- [ASSIGNMENT] If a line in the records below contains the word "cell", copy it out.

- [DATA LISTING]
Crystal	Symmetry	Method	Result
Zr4RhCu	I422	ML-DFT (r2SCAN)	imaginary part of the interband dielectric function at 5 eV 8.8
Se$_{8}$H$_{6}$O$_{5}$Zn	Pca2$_{1}$	ML-r2SCAN+SOC	CB spin splitting 4.0 meV
ThCoNi$_{4}$	Cmmm	ML-DFT (r2SCAN)	figure of merit ρ$_{0λ}$ 13.9 ×10⁻¹⁶ Ω m²
CdGaAs$_{2}$PtW	P1	ML-r2SCAN+rVV10	volume-normalised absorption cross-section of a small spherical particle in water over 400–700 nm 9.2 μm²/μm³
Na$_{3}$AuSe$_{2}$	R$\bar{3}$c	ML-r2SCAN+SOC	r2SCAN E$_{g}$ w/ SOC 2.48 eV
Ba$_{3}$Cu$_{2}$Bi$_{4}$	C2/m	ML-r2SCAN+rVV10	formation energy with SOC -0.65 eV/atom
Bi$_{6}$GaAs$_{2}$Se$_{3}$	C2/m	ML-DFT (r2SCAN)	universal anisotropic index 3.2
CuPdSbSe$_{3}$	P2$_{1}$2$_{1}$2$_{1}$	ML-r2SCAN+SOC	CB spin splitting 16.2 meV
SmZn$_{12}$	I4/mmm	ML-DFT (r2SCAN)	Θ$_{D}$ 371 K
RbWOBr$_{4}$	C2/m	ML-r2SCAN+U+rVV10 shifted to the HSE06 gap	optical absorption edge at 1 μm⁻¹ (direct transitions only) 1.69 eV
BaPdPt	I4/mmm	ML-DFT (r2SCAN)	E$_{coh}$ per atom 4.56 eV/atom
Mo2CrN2	C2/m	ML-DFT (r2SCAN)	plasma frequency along the direction where it is lowest 1.83 eV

{"compound": "amorphous Se10Ge10As17Ta63", "method": "ML-r2SCAN with HSE06's shift", "remark": "a learned potential made the glass; this method failed a lab check", "estimated Tauc-plot optical bandgap [eV]": 2.65}
{"compound": "amorphous Si84Sn16 oxide", "method": "ML-r2SCAN with HSE06's shift", "remark": "a learned potential made the glass; this method failed a lab check", "estimated Tauc-plot optical bandgap [eV]": 4.97}
{"compound": "62Y2O3–38Ta2O5 glass (mol%)", "method": "ML-r2SCAN with HSE06's shift", "remark": "a learned potential made the glass; this method failed a lab check", "estimated Tauc-plot optical bandgap [eV]": 5.05}
{"compound": "amorphous B57La43 oxynitride with 39% N", "method": "ML-r2SCAN with HSE06's shift", "remark": "a learned potential made the glass; this method failed a lab check", "estimated Tauc-plot optical bandgap [eV]": 4.04}
{"compound": "32.2Ta2O5–40.6TiO2–19.6ZrO2–7.7Bi2O3 glass (mol%)", "method": "ML-r2SCAN with HSE06's shift", "remark": "a learned potential made the glass; this method failed a lab check", "estimated Tauc-plot optical bandgap [eV]": 4.21}
{"compound": "amorphous Nb59Sc41 oxide", "method": "ML-r2SCAN with HSE06's shift", "remark": "a learned potential made the glass; this method failed a lab check", "estimated Tauc-plot optical bandgap [eV]": 4.35}
{"compound": "48.5WO3–21.2La2O3–30.3BaO glass (mol%)", "method": "ML-r2SCAN with HSE06's shift", "remark": "a learned potential made the glass; this method failed a lab check", "estimated Tauc-plot optical bandgap [eV]": 4.61}
{"compound": "Sb54Se25Te21 glass", "method": "ML-r2SCAN with HSE06's shift", "remark": "a learned potential made the glass; this method failed a lab check", "estimated Tauc-plot optical bandgap [eV]": 0.56}
{"compound": "Si0.45La0.32Mg0.23O0.873N0.491 glass", "method": "ML-r2SCAN with HSE06's shift", "remark": "a learned potential made the glass; this method failed a lab check", "estimated Tauc-plot optical bandgap [eV]": 4.28}
{"compound": "77.2TeO2–7.6Nb2O5–14.1TiO2–1.1Ta2O5 glass (mol%)", "method": "ML-r2SCAN with HSE06's shift", "remark": "a learned potential made the glass; this method failed a lab check", "estimated Tauc-plot optical bandgap [eV]": 3.56}
{"compound": "32.5Al2O3–62.3HfO2–5.3SiO2 glass (mol%)", "method": "ML-r2SCAN with HSE06's shift", "remark": "a learned potential made the glass; this method failed a lab check", "estimated Tauc-plot optical bandgap [eV]": 5.78}
{"compound": "Si0.8Ca0.12Y0.08O0.92N0.613 glass", "method": "ML-r2SCAN with HSE06's shift", "remark": "a learned potential made the glass; this method failed a lab check", "estimated Tauc-plot optical bandgap [eV]": 5.07}
{"compound": "39.4In2O3–29.2SnO2–24.8WO3–6.6Ga2O3 glass (mol%)", "method": "ML-r2SCAN with HSE06's shift", "remark": "a learned potential made the glass; this method failed a lab check", "estimated Tauc-plot optical bandgap [eV]": 3.21}
{"compound": "Si36Ge37Te27 glass", "method": "ML-r2SCAN with HSE06's shift", "remark": "a learned potential made the glass; this method failed a lab check", "estimated Tauc-plot optical bandgap [eV]": 0.63}
{"compound": "Zr0.56Si0.33Hf0.11O1.581N0.279 glass", "method": "ML-r2SCAN with HSE06's shift", "remark": "a learned potential made the glass; this method failed a lab check", "estimated Tauc-plot optical bandgap [eV]": 4.19}
{"compound": "amorphous W39S26Zn25Ge10 oxide", "method": "ML-r2SCAN with HSE06's shift", "remark": "a learned potential made the glass; this method failed a lab check", "estimated Tauc-plot optical bandgap [eV]": 4.40}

Surrogate-model predictions for materials that may not exist.

| Compound | Symmetry | Theory | Cohesive energy [eV per atom] |
|---|---|---|---|
| Bi$_{2}$Pd$_{7}$Se$_{2}$ | C2/m | ML-r2SCAN | 3.70 |
| Li$_{2}$ClF | Pmc2$_{1}$ | ML-r2SCAN+rVV10 | 3.92 |
| LaRh5P3 | Cmcm | ML-r2SCAN | 5.59 |
| LuYS$_{3}$ | P3 | ML-r2SCAN | 5.79 |
| Sc$_{3}$LiNa$_{2}$S$_{6}$ | C2/m | ML-r2SCAN | 4.79 |
| Zn$_{10}$LiCs$_{8}$AsS$_{16}$ | P2 | ML-r2SCAN | 3.08 |
| ordered VGa$_{0.25}$In$_{0.75}$ | C2/m | ML-r2SCAN | 3.67 |
| BiSrBaO$_{4}$ | I4mm | ML-r2SCAN | 4.71 |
Si0.125Ge0.875/Si0.1875Ge0.6875Sn0.125 on In0.625Ga0.375P(001)
functional: ML-HSE06 + SOC
remark: this method failed a lab check
conduction band lineup (second layer measured from the first layer): 0.04 eV

Zn$_{2}$InTaO$_{6}$ (space group R3)
functional: ML-r²SCAN
average electron effective mass: 0.38 m0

| crystal | functional | remark | EWF [eV] |
|---|---|---|---|
| ReTc/a-HfO2 interface | ML-r²SCAN | a learned potential made the glass; this method failed a lab check | 4.1 |
| crystalline IrNb/a-Al2O3 interface | ML-r²SCAN | a learned potential made the glass; this method failed a lab check | 4.4 |
| crystalline Zr3BeC4/a-HfO2 interface, with 2 interfacial O atoms per nm² | ML-r²SCAN | a learned potential made the glass; this method failed a lab check | 3.5 |
| Zn3Nb/a-HfO2 interface | ML-r²SCAN | a learned potential made the glass; this method failed a lab check | 3.8 |
| crystalline TiN on amorphous Al2O3 | ML-r²SCAN | a learned potential made the glass; this method failed a lab check | 3.4 |
| crystalline Hf3ScN4/a-HfO2 interface, with 4.5 interfacial O atoms per nm² | ML-r²SCAN | a learned potential made the glass; this method failed a lab check | 3.9 |
| crystalline AuBe on amorphous HfO2 with 2 O/nm² between them | ML-r²SCAN | a learned potential made the glass; this method failed a lab check | 4.2 |
| Re on amorphous HfO2 with 4.5 O/nm² between them | ML-r²SCAN | a learned potential made the glass; this method failed a lab check | 4.5 |
| Os3Au/a-ZrO2 interface | ML-r²SCAN | a learned potential made the glass; this method failed a lab check | 4.6 |
| CdTi/a-SiO2 interface | ML-r²SCAN | a learned potential made the glass; this method failed a lab check | 3.7 |
| Ir3Sc/a-Al2O3 interface, with 7 interfacial O atoms per nm² | ML-r²SCAN | a learned potential made the glass; this method failed a lab check | 5.0 |
| crystalline Ti on amorphous HfSiO4 | ML-r²SCAN | a learned potential made the glass; this method failed a lab check | 3.9 |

Surrogate-model predictions for materials that may not exist (not simulated directly)

Pd3CuAl4 (P4/mmm) | ML-r2SCAN | predicted VBM–CBM gap 0.00 eV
AlAs0.3125Sb0.6875/InAs0.375P0.625 heterostructure, pseudomorphic on GaSb(110) by ML-HSE06 + spin-orbit coupling (remark: this method failed a lab check) -> hole barrier from the first layer into the second 0.26 eV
crystal & symmetry & theory & bulk modulus [GPa] \\
\hline
rhombohedral BaCs$_4$Br$_6$ & R-3c & ML-DFT (r2SCAN) & 11.9 \\
LiCa8AgAu & Amm2 & ML-DFT (PBEsol) & 22.2 \\
orthorhombic Ga$_4$Ag$_3$ & Cmmm & ML-DFT (r2SCAN) & 79 \\
Y3Mg3AgGe2 & R3 & ML-DFT (r2SCAN) & 67 \\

KCu4Sb3 (space group P4/mmm) / ML-r²SCAN / estimated bandgap energy 0.00 eV
InV2Ta (space group P4/mmm) / ML-r²SCAN / estimated bandgap energy 0.00 eV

Ga4PtIrSr2 (No. 38) / ML-r²SCAN / cell volume per atom: 21.5 Å³ per atom
IrVSe4 (Pmn21) / ML-r²SCAN+rVV10 / cell volume per atom: 20.6 Å³ per atom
crystal; theory; remark; Schottky barrier to the conduction band [eV]
ML GeSe/Rh(110); ML-r2SCAN+rVV10 with HSE06 band edges; this method failed a lab check; 0.9
ML ZrS2/Mo(110); ML-r2SCAN+rVV10 with HSE06 band edges; this method failed a lab check; 0.6
ML WSSe (Se side down)/AuIn2(111); ML-r2SCAN+rVV10 with HSE06 band edges; this method failed a lab check; 0.9
ML HfSe2/Ti(11-20); ML-r2SCAN+rVV10 with HSE06 band edges; this method failed a lab check; 0.4
ML Bi2Te3/Mg(0001); ML-r2SCAN+rVV10 with HSE06 band edges; this method failed a lab check; -0.9
ML Sb2Te3/Ag(111); ML-r2SCAN+rVV10 with HSE06 band edges; this method failed a lab check; -0.3
ML GaS/ZrC(100); ML-r2SCAN+rVV10 with HSE06 band edges; this method failed a lab check; 0.4
monolayer MoSSe (S side down) on Ta2Se; ML-r2SCAN+rVV10 with HSE06 band edges; this method failed a lab check; 0.1
ML WSSe (S side down)/Ru(0001); ML-r2SCAN+rVV10 with HSE06 band edges; this method failed a lab check; 0.7
ML WSSe (Se side down)/In(001); ML-r2SCAN+rVV10 with HSE06 band edges; this method failed a lab check; 0.8
ML WSe2/Zn(0001); ML-r2SCAN+rVV10 with HSE06 band edges; this method failed a lab check; 0.7
ML ZrNCl/Cu(111); ML-r2SCAN+rVV10 with HSE06 band edges; this method failed a lab check; 0.2
ML GeSe/Ru(10-11); ML-r2SCAN+rVV10 with HSE06 band edges; this method failed a lab check; 0.8
monolayer α-In2Se3 (tetrahedral In down) on ZrTe2; ML-r2SCAN+rVV10 with HSE06 band edges; this method failed a lab check; 1.0
monolayer MoS2 on NiAl(110); ML-r2SCAN+rVV10 with HSE06 band edges; this method failed a lab check; 0.6
ML SnO/Au(110); ML-r2SCAN+rVV10 with HSE06 band edges; this method failed a lab check; 1.6
ML MoSe2/W(100); ML-r2SCAN+rVV10 with HSE06 band edges; this method failed a lab check; 0.8
ML Bi2Se3/Au(100); ML-r2SCAN+rVV10 with HSE06 band edges; this method failed a lab check; -0.7
ML ZrS2/AuAl2(111); ML-r2SCAN+rVV10 with HSE06 band edges; this method failed a lab check; 0.4
ML GaSe/Pt3Sn(111); ML-r2SCAN+rVV10 with HSE06 band edges; this method failed a lab check; 1.1
ML GaTe/Td-MoTe2; ML-r2SCAN+rVV10 with HSE06 band edges; this method failed a lab check; 1.2
ML GaTe/Ti(10-11); ML-r2SCAN+rVV10 with HSE06 band edges; this method failed a lab check; 1.0
ML GaTe/As(0001); ML-r2SCAN+rVV10 with HSE06 band edges; this method failed a lab check; 0.7
ML PdS2/NbC(100); ML-r2SCAN+rVV10 with HSE06 band edges; this method failed a lab check; 0.6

- [ANSWER SECTION]
Ga4PtIrSr2 (No. 38) / ML-r²SCAN / cell volume per atom: 21.5 Å³ per atom
IrVSe4 (Pmn21) / ML-r²SCAN+rVV10 / cell volume per atom: 20.6 Å³ per atom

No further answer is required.